## EXERCISE DESCRIPTION
When you reach the line with "thickness = 7.3" in the data below, begin printing lines exactly, and stop once the line with "surface, 4.1 Å" has been printed.

━━━━━ AVAILABLE RECORDS

Calculated properties

When double perovskite WCa3O6 is calculated with HSE06, the calculated direct band gap is 4.91 eV.
We ran HSE06 on Mg2V2O7 (space group C2/c) and found that its calculated direct band gap is 4.85 eV.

First-principles data

Au₅Ag (space group Cmmm), uniaxially strained by -1% along [010] | r²SCAN | lattice constant a: 4.112 Å | lattice constant b: 12.41 Å | lattice constant c: 4.104 Å | density: 17.32 g/cm³ | mean distance to the nearest neighbour: 2.905 Å | shortest distance from Ag to its first shell of neighbours: 2.905 Å
Ta₂Ru (space group P4/mmm) | PBEsol | density of states within about 0.2 eV of the Fermi level: 0.830 states/eV per atom
Cd2Hg3Se5 (space group R3m) | r²SCAN (remark: doubtful: two programs disagree under PBEsol) | lattice thermal conductivity along the c axis at 300 K: 0.610 W/(m K)
Co₄HfNbSi₄ (space group Cmmm), uniaxially strained by +0.8% along [100] | optB86b-vdW | density of states within about 0.2 eV of the Fermi level: 0.499 states/eV per atom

First-principles data

1. monoclinic HfO2 (space group No. 14), Be(Hf) defect, net spin 0 μB at charge 0 and 1 μB at charge -1, in a metastable form at charge 0: DD-r2SCAN (remark: it has rearranged away from the named sites; the same atoms are lower as another defect; a lower electronic state was found; one charge is never the lowest (negative U); from an extrapolated curve; such values missed their lab check) E_rel (q = -1, from the q = 0 geometry) 4.51 eV, Huang–Rhys factor for lattice relaxation after the charge-state change 0 → -1, evaluated in charge state -1 140
2. wurtzite GaN, Rh(i) defect, net spin 1 μB at charge +2 and 2 μB at charge +1: DD-r2SCAN (remark: such values missed their lab check) E_rel (q = +2, from the q = +1 geometry) 0.82 eV, Huang–Rhys factor for lattice relaxation after the charge-state change +1 → +2, evaluated in charge state +2 23, effective harmonic phonon energy of the q = +2 potential energy curve in the +2/+1 configuration coordinate diagram 31 meV, E_rel (q = +1, from the q = +2 geometry) 0.87 eV, Huang–Rhys factor for lattice relaxation after the charge-state change +2 → +1, evaluated in charge state +1 25, effective harmonic phonon energy of the q = +1 potential energy curve in the +2/+1 configuration coordinate diagram 30 meV
3. low quartz (SiO2), Ir(Si) defect, net spin 2 μB at charge +1 and 3 μB at charge 0, in a metastable form at charge +1: DD-r2SCAN (remark: such values missed their lab check) E_rel (q = +1, from the q = 0 geometry) 1.28 eV, Huang–Rhys factor for lattice relaxation after the charge-state change 0 → +1, evaluated in charge state +1 51, effective harmonic phonon energy of the q = +1 potential energy curve in the +1/0 configuration coordinate diagram 20 meV, E_rel (q = 0, from the q = +1 geometry) 1.40 eV, Huang–Rhys factor for lattice relaxation after the charge-state change +1 → 0, evaluated in charge state 0 47, effective harmonic phonon energy of the q = 0 potential energy curve in the +1/0 configuration coordinate diagram 24 meV
4. beta-Si3N4 (space group No. 176), H(i)-O(i) pair, net spin 1 μB at charge 0 and 0 μB at charge -1, in a metastable form at charge 0: HSE06 (remark: one charge is never the lowest (negative U); from an extrapolated curve; such values missed their lab check) E_rel (q = 0, from the q = -1 geometry) 1.29 eV, Huang–Rhys factor for lattice relaxation after the charge-state change -1 → 0, evaluated in charge state 0 28
5. 4H-SiC (space group No. 186), V(Si)-V(Si) pair, on the hexagonal site of Si and the hexagonal site of Si, net spin 6 μB at charge -2 and 5 μB at charge -3, in a metastable form at charge -2: HISS (remark: the same atoms are lower as another defect; the spin is unsure; the pair isn't bound at some charges; such values missed their lab check) E_rel (q = -2, from the q = -3 geometry) 0.35 eV, Huang–Rhys factor for lattice relaxation after the charge-state change -3 → -2, evaluated in charge state -2 5.8, effective harmonic phonon energy of the q = -2 potential energy curve in the -2/-3 configuration coordinate diagram 50 meV, E_rel (q = -3, from the q = -2 geometry) 0.35 eV, Huang–Rhys factor for lattice relaxation after the charge-state change -2 → -3, evaluated in charge state -3 5.7, effective harmonic phonon energy of the q = -3 potential energy curve in the -2/-3 configuration coordinate diagram 52 meV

{"compound": "PtAu3", "system": "(110) film, about 8 Å thick ({100} on the underlying cubic axes)", "method": "HSE06", "DOS within ~0.2 eV of EF [states/eV per atom]": 0.252}
{"compound": "Ru3TaTi2 (010) surface", "space_group": "Cmmm, orthorhombic", "system": "slab thickness = 19.5 Å", "method": "GAM", "DOS within ~0.2 eV of EF [states/eV per atom]": 0.569}
{"compound": "Al4IrNi2Ru (11-20) surface", "space_group": "R-3m, rhombohedral", "system": "slab thickness = 10.4 Å", "method": "LDA", "remark": "doubtful", "DOS within ~0.2 eV of EF [states/eV per atom]": 0.446}
{"compound": "Ba2Sr3Ca4", "space_group": "C2/m", "method": "r²SCAN+SOC", "DOS within ~0.2 eV of EF [states/eV per atom]": 1.249}
{"compound": "AuY", "space_group": "Cmcm, orthorhombic", "method": "PBEsol", "DOS within ~0.2 eV of EF [states/eV per atom]": 0.699, "Fermi velocity averaged over the Fermi surface [10⁵ m/s]": 3.797}
{"compound": "Ta4AuSiC2", "space_group": "P-6m2", "method": "SOGGA", "DOS within ~0.2 eV of EF [states/eV per atom]": 0.425}
{"compound": "CN2Nb2Ti (110) surface", "space_group": "I4/mmm, tetragonal", "system": "slab thickness = 4.3 Å", "method": "PBEsol", "remark": "doubtful", "DOS within ~0.2 eV of EF [states/eV per atom]": 0.526}
{"compound": "Mo3V2 (10-11) surface", "space_group": "R-3m, rhombohedral", "system": "slab thickness = 10.8 Å", "method": "PBEsol", "DOS within ~0.2 eV of EF [states/eV per atom]": 0.926}
{"compound": "Mg2Pd4Sn3", "system": "(001) surface slab, ~9 Å slab cut parallel to {0001} of the hexagonal parent structure, with Si occupying the outermost Sn sites", "method": "r2SCAN", "DOS within ~0.2 eV of EF [states/eV per atom]": 0.390}
{"compound": "C4NbTa2V (11-20) surface", "space_group": "R-3m, rhombohedral", "system": "slab thickness = 4.6 Å", "method": "r²SCAN+SOC", "DOS within ~0.2 eV of EF [states/eV per atom]": 0.531}
{"compound": "Al3Ti2", "system": "(100) surface slab, ~8 Å slab cut parallel to the {110} planes of the cubic parent structure", "method": "r2SCAN", "DOS within ~0.2 eV of EF [states/eV per atom]": 0.700}
{"compound": "AuNiSn2 (100) surface", "space_group": "Pmmn, orthorhombic", "system": "slab thickness = 5.8 Å", "method": "PBEsol", "remark": "doubtful", "DOS within ~0.2 eV of EF [states/eV per atom]": 0.595}
{"compound": "AgGaZn (11-20) surface", "space_group": "P3m1, trigonal", "system": "slab thickness = 7.3 Å", "method": "r2SCAN", "DOS within ~0.2 eV of EF [states/eV per atom]": 0.378}
{"compound": "CuIn2Sb2", "space_group": "P21/c", "system": "(001) surface, 8.4 Å film", "method": "rev-vdW-DF2", "remark": "doubtful", "DOS within ~0.2 eV of EF [states/eV per atom]": 0.247}
{"compound": "Heusler InMgNi2 (110) surface", "system": "slab thickness = 6.5 Å", "method": "PBEsol", "DOS within ~0.2 eV of EF [states/eV per atom]": 0.648}
{"compound": "B3TaTi (001) surface", "space_group": "Cmcm, orthorhombic", "system": "slab thickness = 6.1 Å", "method": "r²SCAN+SOC", "DOS within ~0.2 eV of EF [states/eV per atom]": 0.387}
{"compound": "V5MoFe4", "space_group": "P4/mmm", "system": "(110) surface, 4.1 Å film", "method": "r2SCAN", "remark": "doubtful", "DOS within ~0.2 eV of EF [states/eV per atom]": 0.850, "spin polarization ratio near the Fermi energy [%]": 18.06, "largest on-site spin moment [Bohr magnetons]": 2.658}
{"compound": "Ta5Ti (001) surface", "space_group": "P21/m, monoclinic", "system": "slab thickness = 16.0 Å", "method": "PBEsol", "DOS within ~0.2 eV of EF [states/eV per atom]": 1.523}
{"compound": "Ni4Ru", "space_group": "Immm, orthorhombic", "method": "r²SCAN-L", "DOS within ~0.2 eV of EF [states/eV per atom]": 1.568}
{"compound": "AsSe3Sn", "space_group": "P63mc, hexagonal", "system": "freestanding sheet, 3 ML", "method": "HSE06+D3(BJ)", "DOS within ~0.2 eV of EF [states/eV per atom]": 0.413}
{"compound": "Cu2InMn (110) surface", "space_group": "Fm-3m, cubic", "system": "slab thickness = 4.3 Å", "method": "AM05", "DOS within ~0.2 eV of EF [states/eV per atom]": 0.660, "spin polarization ratio near the Fermi energy [%]": -17.91, "largest on-site spin moment [Bohr magnetons]": 3.883}
{"compound": "Al5BaSc4 (101) surface", "space_group": "P4/mmm, tetragonal", "system": "slab thickness = 13.6 Å", "method": "BEEF-vdW", "DOS within ~0.2 eV of EF [states/eV per atom]": 0.709}
{"compound": "WZn3Zr4 (110) surface", "space_group": "P4/mmm, tetragonal", "system": "slab thickness = 11.8 Å", "method": "r2SCAN", "DOS within ~0.2 eV of EF [states/eV per atom]": 0.809}
{"compound": "Pd6SiSn2 (10-10) surface", "space_group": "P-62m, hexagonal", "system": "slab thickness = 6.0 Å", "method": "r2SCAN", "DOS within ~0.2 eV of EF [states/eV per atom]": 0.314}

━━━━━━━━━━

## TASK SOLUTION
{"compound": "AgGaZn (11-20) surface", "space_group": "P3m1, trigonal", "system": "slab thickness = 7.3 Å", "method": "r2SCAN", "DOS within ~0.2 eV of EF [states/eV per atom]": 0.378}
{"compound": "CuIn2Sb2", "space_group": "P21/c", "system": "(001) surface, 8.4 Å film", "method": "rev-vdW-DF2", "remark": "doubtful", "DOS within ~0.2 eV of EF [states/eV per atom]": 0.247}
{"compound": "Heusler InMgNi2 (110) surface", "system": "slab thickness = 6.5 Å", "method": "PBEsol", "DOS within ~0.2 eV of EF [states/eV per atom]": 0.648}
{"compound": "B3TaTi (001) surface", "space_group": "Cmcm, orthorhombic", "system": "slab thickness = 6.1 Å", "method": "r²SCAN+SOC", "DOS within ~0.2 eV of EF [states/eV per atom]": 0.387}
{"compound": "V5MoFe4", "space_group": "P4/mmm", "system": "(110) surface, 4.1 Å film", "method": "r2SCAN", "remark": "doubtful", "DOS within ~0.2 eV of EF [states/eV per atom]": 0.850, "spin polarization ratio near the Fermi energy [%]": 18.06, "largest on-site spin moment [Bohr magnetons]": 2.658}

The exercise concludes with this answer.